## [Exercise directions]
Restate word for word the lines of the records below, starting at the line that contains "Al7P2As2Sb3 (R3m) by" and ending at the line that contains "H4SnAs2F2 (C2/m) by", with both of those lines included and nothing else.

Data for processing Start Marker

In3Ga2P4Sb (R3m) by DFT (r2SCAN) → lowest optical phonon frequency at Γ (imaginary shown as negative) 29.91 1/cm
Ta2Cu (Fmmm) by DFT-PBEsol → lowest optical phonon frequency at Γ (imaginary shown as negative) 87.81 1/cm
RuPtO4 (Cmmm), -1.2% biaxial strain in the (001) plane by DFT-PBEsol → lowest optical phonon frequency at Γ (imaginary shown as negative) 55.40 1/cm
ScSnSbTe4 (R3m), +2% uniaxial strain along [0001], other dimensions held by r²SCAN+rVV10 → lowest optical phonon frequency at Γ (imaginary shown as negative) 31.85 1/cm
NaAgBr6 (R-3) by PET-MAD-S 1.6 (machine-learned potential) → lowest optical phonon frequency at Γ (imaginary shown as negative) 26.94 1/cm
Sn6STe5 (C2/m) by MACE-MPA-0 (machine-learned potential) → lowest optical phonon frequency at Γ (imaginary shown as negative) -51.14 1/cm
Al7P2As2Sb3 (R3m) by DFT-PBEsol → lowest optical phonon frequency at Γ (imaginary shown as negative) 33.31 1/cm
β-ZrSi by HISS → lowest optical phonon frequency at Γ (imaginary shown as negative) 166.4 1/cm
In4GaP4As (Imm2) by GFN1-xTB (tight binding) → lowest optical phonon frequency at Γ (imaginary shown as negative) 30.89 1/cm
In3Al2N3P2 (R3m), on the lattice of Ga3Al2N3P2 by PET-OMat-S (machine-learned potential) → lowest optical phonon frequency at Γ (imaginary shown as negative) -35.28 1/cm
H4SnAs2F2 (C2/m) by HSE06+D3(BJ) → lowest optical phonon frequency at Γ (imaginary shown as negative) 49.22 1/cm
In5GaN6 (P2/m) by MACE-MPA-0 (machine-learned potential) → lowest optical phonon frequency at Γ (imaginary shown as negative) -39.56 1/cm
Hf2ZrS3Se3 (P3m1) by r²SCAN+D3(BJ) → lowest optical phonon frequency at Γ (imaginary shown as negative) 18.55 1/cm
NaLaO2 (R3m) by DFT-PBEsol → lowest optical phonon frequency at Γ (imaginary shown as negative) 44.20 1/cm, average high-frequency dielectric constant 3.776, zero-frequency electronic refractive index (directional average) 1.943, Δn (n_e − n_o) -0.274
Mo2Ru3 (I4/mmm) by PET-OMat-S (machine-learned potential) → lowest optical phonon frequency at Γ (imaginary shown as negative) 92.34 1/cm
hcp Au (P63/mmc), -1% uniaxial strain along [11-20] by SevenNet-0 (machine-learned potential) → lowest optical phonon frequency at Γ (imaginary shown as negative) 33.77 1/cm
VIr5 (P4/mmm) by DFT-PBEsol → lowest optical phonon frequency at Γ (imaginary shown as negative) 78.74 1/cm
InAl3P3Sb (P3m1), on the lattice of InAl3P3As by DFT (r2SCAN) → lowest optical phonon frequency at Γ (imaginary shown as negative) 44.93 1/cm
MgNi2Zn3 (P6/mmm), on the lattice of MgPd2Zn3 by DFT-PBEsol → lowest optical phonon frequency at Γ (imaginary shown as negative) 60.56 1/cm
MnFe2 (Cmcm) by hybrid DFT (HSE06) → lowest optical phonon frequency at Γ (imaginary shown as negative) 154.0 1/cm
Li4ZnN2 (R-3m) by PET-OMat-S (machine-learned potential) → lowest optical phonon frequency at Γ (imaginary shown as negative) 206.9 1/cm
MgMoS4 (P2/c) by PET-OMAD-S (machine-learned potential) → lowest optical phonon frequency at Γ (imaginary shown as negative) 42.17 1/cm
Be2Zn2STe3 (Pmm2) by BLYP+D4 → lowest optical phonon frequency at Γ (imaginary shown as negative) 47.49 1/cm, average high-frequency dielectric constant 7.474, zero-frequency electronic refractive index (directional average) 2.734
BaCaHgSb2 (Cmc21) by DFT (r2SCAN) → lowest optical phonon frequency at Γ (imaginary shown as negative) 33.61 1/cm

Data for processing End Marker

## [Solution to this exercise]
Al7P2As2Sb3 (R3m) by DFT-PBEsol → lowest optical phonon frequency at Γ (imaginary shown as negative) 33.31 1/cm
β-ZrSi by HISS → lowest optical phonon frequency at Γ (imaginary shown as negative) 166.4 1/cm
In4GaP4As (Imm2) by GFN1-xTB (tight binding) → lowest optical phonon frequency at Γ (imaginary shown as negative) 30.89 1/cm
In3Al2N3P2 (R3m), on the lattice of Ga3Al2N3P2 by PET-OMat-S (machine-learned potential) → lowest optical phonon frequency at Γ (imaginary shown as negative) -35.28 1/cm
H4SnAs2F2 (C2/m) by HSE06+D3(BJ) → lowest optical phonon frequency at Γ (imaginary shown as negative) 49.22 1/cm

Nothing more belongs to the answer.